▸ **What to work on**:
Could you set down exactly the lines in the records below between the line holding "β-Al1.25In0.25Ga0.5O3/β-Al0.5In0.25Ga1.25O3 heterojunction on" and the line holding "KNbO3/BiScO3 heterojunction on", inclusive?

Collected data entries
compound & method & remark & result \\
\hline
AgNbO3/Sr0.5Ba0.5TiO3 heterojunction on SrHfO3(001) & an ML model of a dielectric-dependent hybrid+SOC & this method failed a lab check & ΔEv (AgNbO3 relative to Ba0.5Sr0.5TiO3) 0.39 eV \\
PbGe0.25Hf0.75O3/KNb0.25Ta0.75O3 heterojunction on PbTiO3(001) & an ML model of a dielectric-dependent hybrid+SOC & this method failed a lab check & ΔEv (PbHf0.75Ge0.25O3 relative to KTa0.75Nb0.25O3) 0.98 eV \\
β-Al1.5In0.25Ga0.25O3/β-Al0.75In0.5Ga0.75O3 heterojunction on β-AlIn0.5Ga0.5O3(010) & an ML model of a dielectric-dependent hybrid+SOC & this method failed a lab check & ΔEv (β-Al1.5In0.25Ga0.25O3 relative to β-Al0.75In0.5Ga0.75O3) -0.21 eV \\
β-Ga2O3/β-Ga0.75Al1.25O3 heterojunction on β-Ga2O3(−201) & an ML model of a dielectric-dependent hybrid+SOC & this method failed a lab check & ΔEv (β-Ga2O3 relative to β-Al1.25Ga0.75O3) 0.27 eV \\
β-AlGa0.75In0.25O3/β-Al0.75In0.5Ga0.75O3 heterojunction on β-Al1.5Ga0.5O3(−201) & an ML model of a dielectric-dependent hybrid+SOC & this method failed a lab check & ΔEv (β-AlIn0.25Ga0.75O3 relative to β-Al0.75In0.5Ga0.75O3) -0.37 eV \\
β-Ga0.75Al1.25O3/β-Ga1.5Al0.5O3 heterojunction on β-Al0.25In0.25Ga1.5O3(010) & an ML model of a dielectric-dependent hybrid+SOC & this method failed a lab check & ΔEv (β-Al1.25Ga0.75O3 relative to β-Al0.5Ga1.5O3) -0.14 eV \\
SrSn0.75Ge0.25O3/Sr0.5Pb0.5Sn0.75Ge0.25O3 on K0.5Ag0.5Ta0.75Sb0.25O3(001) & an ML model of a dielectric-dependent hybrid+SOC & this method failed a lab check & ΔEv (SrSn0.75Ge0.25O3 relative to Sr0.5Pb0.5Sn0.75Ge0.25O3) -1.03 eV \\
β-In0.25Al0.75GaO3/β-Ga0.75Al1.25O3 heterojunction on β-Al0.25In0.25Ga1.5O3(−201) & an ML model of a dielectric-dependent hybrid+SOC & this method failed a lab check & ΔEv (β-Al0.75In0.25GaO3 relative to β-Al1.25Ga0.75O3) 0.29 eV \\
LaIn0.25Sc0.75O3/SrHf0.75Zr0.25O3 heterojunction on BaZr0.75Sn0.25O3(001) & an ML model of a dielectric-dependent hybrid+SOC & this method failed a lab check & ΔEv (LaSc0.75In0.25O3 relative to SrZr0.25Hf0.75O3) 0.50 eV \\
KTaO3/Ca0.5Pb0.5ZrO3 on PbHf0.75Sn0.25O3(001) & an ML model of a dielectric-dependent hybrid+SOC & this method failed a lab check & ΔEv (KTaO3 relative to Ca0.5Pb0.5ZrO3) -0.84 eV \\
β-Ga1.5In0.5O3/β-Ga1.75In0.25O3 heterojunction on β-Ga2O3(001) & an ML model of a dielectric-dependent hybrid+SOC & this method failed a lab check & ΔEv (β-In0.5Ga1.5O3 relative to β-In0.25Ga1.75O3) 0.11 eV \\
SrTiO3/SrSnO3 heterojunction on KSbO3(001) & an ML model of a dielectric-dependent hybrid+SOC & this method failed a lab check & ΔEv (SrTiO3 relative to SrSnO3) 1.02 eV \\
NaTaO3/SrGeO3 on SrTiO3(001) & an ML model of a dielectric-dependent hybrid+SOC & this method failed a lab check & ΔEv (NaTaO3 relative to SrGeO3) -0.50 eV \\
BiAl0.75Sc0.25O3/Ba0.5Sr0.5TiO3 on GdScO3(001) & an ML model of a dielectric-dependent hybrid+SOC & this method failed a lab check & ΔEv (BiAl0.75Sc0.25O3 relative to Ba0.5Sr0.5TiO3) 0.43 eV \\
BaTiO3/K0.5Na0.5Ta0.5Nb0.5O3 heterojunction on KNbO3(001) & an ML model of a dielectric-dependent hybrid+SOC & this method failed a lab check & ΔEv (BaTiO3 relative to K0.5Na0.5Ta0.5Nb0.5O3) 0.25 eV \\
β-Ga1.25Al0.75O3/β-Ga0.5Al1.5O3 heterojunction on β-Ga2O3(010) & an ML model of a dielectric-dependent hybrid+SOC & this method failed a lab check & ΔEv (β-Al0.75Ga1.25O3 relative to β-Al1.5Ga0.5O3) 0.15 eV \\
β-Ga1.75In0.25O3/β-AlGa0.75In0.25O3 heterojunction on β-Al0.5In0.25Ga1.25O3(−201) & an ML model of a dielectric-dependent hybrid+SOC & this method failed a lab check & ΔEv (β-In0.25Ga1.75O3 relative to β-AlIn0.25Ga0.75O3) 0.19 eV \\
β-In0.25Ga1.75O3/β-Al1.5In0.5O3 on β-Ga2O3(001) & an ML model of a dielectric-dependent hybrid+SOC & this method failed a lab check & ΔEv (β-In0.25Ga1.75O3 relative to β-Al1.5In0.5O3) 0.28 eV \\
CaTiO3/LaSc0.75Ga0.25O3 heterojunction on BiScO3(001) & an ML model of a dielectric-dependent hybrid+SOC & this method failed a lab check & ΔEv (CaTiO3 relative to LaGa0.25Sc0.75O3) 0.25 eV \\
β-In2O3/β-AlGaO3 heterojunction on β-Ga2O3(−201) & an ML model of a dielectric-dependent hybrid+SOC & this method failed a lab check & ΔEv (β-In2O3 relative to β-AlGaO3) 0.81 eV \\
AgSb0.5Nb0.5O3/NaSb0.5Nb0.5O3 heterojunction on SrTiO3(001) & an ML model of a dielectric-dependent hybrid+SOC & this method failed a lab check & ΔEv (AgNb0.5Sb0.5O3 relative to NaNb0.5Sb0.5O3) 1.03 eV \\
β-Al1.25In0.5Ga0.25O3/β-Ga1.5In0.5O3 heterojunction on β-Al1.25In0.5Ga0.25O3(010) & an ML model of a dielectric-dependent hybrid+SOC & this method failed a lab check & ΔEv (β-Al1.25In0.5Ga0.25O3 relative to β-In0.5Ga1.5O3) -0.20 eV \\
SrHf0.25Ti0.75O3/KTa0.5Sb0.5O3 on Ba0.5Pb0.5Hf0.5Ti0.5O3(001) & an ML model of a dielectric-dependent hybrid+SOC & this method failed a lab check & ΔEv (SrHf0.25Ti0.75O3 relative to KTa0.5Sb0.5O3) 0.54 eV \\
β-Al1.25In0.25Ga0.5O3/β-Al0.5In0.25Ga1.25O3 heterojunction on β-Ga2O3(001) & an ML model of a dielectric-dependent hybrid+SOC & this method failed a lab check & ΔEv (β-Al1.25In0.25Ga0.5O3 relative to β-Al0.5In0.25Ga1.25O3) -0.28 eV \\
β-Al0.25In0.25Ga1.5O3/β-AlIn0.25Ga0.75O3 on β-Al1.25In0.25Ga0.5O3(−201) & an ML model of a dielectric-dependent hybrid+SOC & this method failed a lab check & ΔEv (β-Al0.25In0.25Ga1.5O3 relative to β-AlIn0.25Ga0.75O3) 0.18 eV \\
Pb0.5Ba0.5ZrO3/AgSb0.75Ta0.25O3 heterojunction on La0.5Bi0.5ScO3(001) & an ML model of a dielectric-dependent hybrid+SOC & this method failed a lab check & ΔEv (Ba0.5Pb0.5ZrO3 relative to AgTa0.25Sb0.75O3) 0.19 eV \\
β-Al0.25In0.5Ga1.25O3/β-In0.5Ga1.5O3 on β-Al0.75Ga1.25O3(001) & an ML model of a dielectric-dependent hybrid+SOC & this method failed a lab check & ΔEv (β-Al0.25In0.5Ga1.25O3 relative to β-In0.5Ga1.5O3) 0.06 eV \\
SrSn0.75Zr0.25O3/LaScO3 heterojunction on BaZr0.5Sn0.5O3(001) & an ML model of a dielectric-dependent hybrid+SOC & this method failed a lab check & ΔEv (SrZr0.25Sn0.75O3 relative to LaScO3) -0.55 eV \\
LaAl0.5Lu0.5O3/PbZrO3 on SrTiO3(001) & an ML model of a dielectric-dependent hybrid+SOC & this method failed a lab check & ΔEv (LaAl0.5Lu0.5O3 relative to PbZrO3) -0.60 eV \\
β-Al1.5In0.25Ga0.25O3/β-Al0.5In0.25Ga1.25O3 heterojunction on β-Ga2O3(001) & an ML model of a dielectric-dependent hybrid+SOC & this method failed a lab check & ΔEv (β-Al1.5In0.25Ga0.25O3 relative to β-Al0.5In0.25Ga1.25O3) -0.35 eV \\
KNbO3/BiScO3 heterojunction on NaNbO3(001) & an ML model of a dielectric-dependent hybrid+SOC & this method failed a lab check & ΔEv (KNbO3 relative to BiScO3) -0.98 eV \\
LaY0.75Al0.25O3/LaAlO3 heterojunction on SrTiO3(001) & an ML model of a dielectric-dependent hybrid+SOC & this method failed a lab check & ΔEv (LaAl0.25Y0.75O3 relative to LaAlO3) 0.00 eV \\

▸ **Answer space**:
β-Al1.25In0.25Ga0.5O3/β-Al0.5In0.25Ga1.25O3 heterojunction on β-Ga2O3(001) & an ML model of a dielectric-dependent hybrid+SOC & this method failed a lab check & ΔEv (β-Al1.25In0.25Ga0.5O3 relative to β-Al0.5In0.25Ga1.25O3) -0.28 eV \\
β-Al0.25In0.25Ga1.5O3/β-AlIn0.25Ga0.75O3 on β-Al1.25In0.25Ga0.5O3(−201) & an ML model of a dielectric-dependent hybrid+SOC & this method failed a lab check & ΔEv (β-Al0.25In0.25Ga1.5O3 relative to β-AlIn0.25Ga0.75O3) 0.18 eV \\
Pb0.5Ba0.5ZrO3/AgSb0.75Ta0.25O3 heterojunction on La0.5Bi0.5ScO3(001) & an ML model of a dielectric-dependent hybrid+SOC & this method failed a lab check & ΔEv (Ba0.5Pb0.5ZrO3 relative to AgTa0.25Sb0.75O3) 0.19 eV \\
β-Al0.25In0.5Ga1.25O3/β-In0.5Ga1.5O3 on β-Al0.75Ga1.25O3(001) & an ML model of a dielectric-dependent hybrid+SOC & this method failed a lab check & ΔEv (β-Al0.25In0.5Ga1.25O3 relative to β-In0.5Ga1.5O3) 0.06 eV \\
SrSn0.75Zr0.25O3/LaScO3 heterojunction on BaZr0.5Sn0.5O3(001) & an ML model of a dielectric-dependent hybrid+SOC & this method failed a lab check & ΔEv (SrZr0.25Sn0.75O3 relative to LaScO3) -0.55 eV \\
LaAl0.5Lu0.5O3/PbZrO3 on SrTiO3(001) & an ML model of a dielectric-dependent hybrid+SOC & this method failed a lab check & ΔEv (LaAl0.5Lu0.5O3 relative to PbZrO3) -0.60 eV \\
β-Al1.5In0.25Ga0.25O3/β-Al0.5In0.25Ga1.25O3 heterojunction on β-Ga2O3(001) & an ML model of a dielectric-dependent hybrid+SOC & this method failed a lab check & ΔEv (β-Al1.5In0.25Ga0.25O3 relative to β-Al0.5In0.25Ga1.25O3) -0.35 eV \\
KNbO3/BiScO3 heterojunction on NaNbO3(001) & an ML model of a dielectric-dependent hybrid+SOC & this method failed a lab check & ΔEv (KNbO3 relative to BiScO3) -0.98 eV \\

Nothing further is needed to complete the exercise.